PROBLEM REQUIREMENTS: Only lines holding the word "that" are needed; copy each of them from the material.

DATA BELOW:
§
r2SCAN+rVV10 with HSE06 band edges run on Mg2P2Se6 (R-3), phosphorus monovacancy (VP), defect formation energy minimized over growth conditions finished: defect formation energy of the +1 charge state for EF at the valence band edge = 0.51 eV, defect formation energy of the 0 charge state for EF at the valence band edge = 2.20 eV, defect formation energy of the -1 charge state for EF at the valence band edge = 4.14 eV, defect formation energy of the -2 charge state for EF at the valence band edge = 6.75 eV, defect formation energy of the -3 charge state for EF at the valence band edge = 8.72 eV
r2SCAN with HSE06 band edges run on ScAl7N8 (Cm), N on Al's site, site 2a at 0.51 0 0.01, in the growth that favours it most finished: defect formation energy of the +2 charge state for EF at the valence band edge = 4.67 eV, defect formation energy of the +1 charge state for EF at the valence band edge = 6.10 eV, defect formation energy of the 0 charge state for EF at the valence band edge = 7.46 eV, defect formation energy of the -1 charge state for EF at the valence band edge = 10.21 eV, defect formation energy of the -3 charge state for EF at the valence band edge = 18.16 eV, defect formation energy of the -4 charge state for EF at the valence band edge = 23.22 eV
r2SCAN with HSE06 band edges run on IrP3O9 (P-1), Ir vacancy, site 1a at 0 0 0, in the growth that favours it most (remark: further charges may be stable) finished: defect formation energy of the -2 charge state for EF at the valence band edge = 5.11 eV, defect formation energy of the -3 charge state for EF at the valence band edge = 7.75 eV
r2SCAN with HSE06 band edges run on Ca2SnO4 (Pbam), lanthanum-for-calcium substitution (LaCa), defect formation energy minimized over growth conditions finished: defect formation energy of the +1 charge state for EF at the valence band edge = -2.68 eV, defect formation energy of the 0 charge state for EF at the valence band edge = 1.77 eV, defect formation energy of the -1 charge state for EF at the valence band edge = 6.55 eV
§
TASK RESULT:
r2SCAN with HSE06 band edges run on ScAl7N8 (Cm), N on Al's site, site 2a at 0.51 0 0.01, in the growth that favours it most finished: defect formation energy of the +2 charge state for EF at the valence band edge = 4.67 eV, defect formation energy of the +1 charge state for EF at the valence band edge = 6.10 eV, defect formation energy of the 0 charge state for EF at the valence band edge = 7.46 eV, defect formation energy of the -1 charge state for EF at the valence band edge = 10.21 eV, defect formation energy of the -3 charge state for EF at the valence band edge = 18.16 eV, defect formation energy of the -4 charge state for EF at the valence band edge = 23.22 eV
r2SCAN with HSE06 band edges run on IrP3O9 (P-1), Ir vacancy, site 1a at 0 0 0, in the growth that favours it most (remark: further charges may be stable) finished: defect formation energy of the -2 charge state for EF at the valence band edge = 5.11 eV, defect formation energy of the -3 charge state for EF at the valence band edge = 7.75 eV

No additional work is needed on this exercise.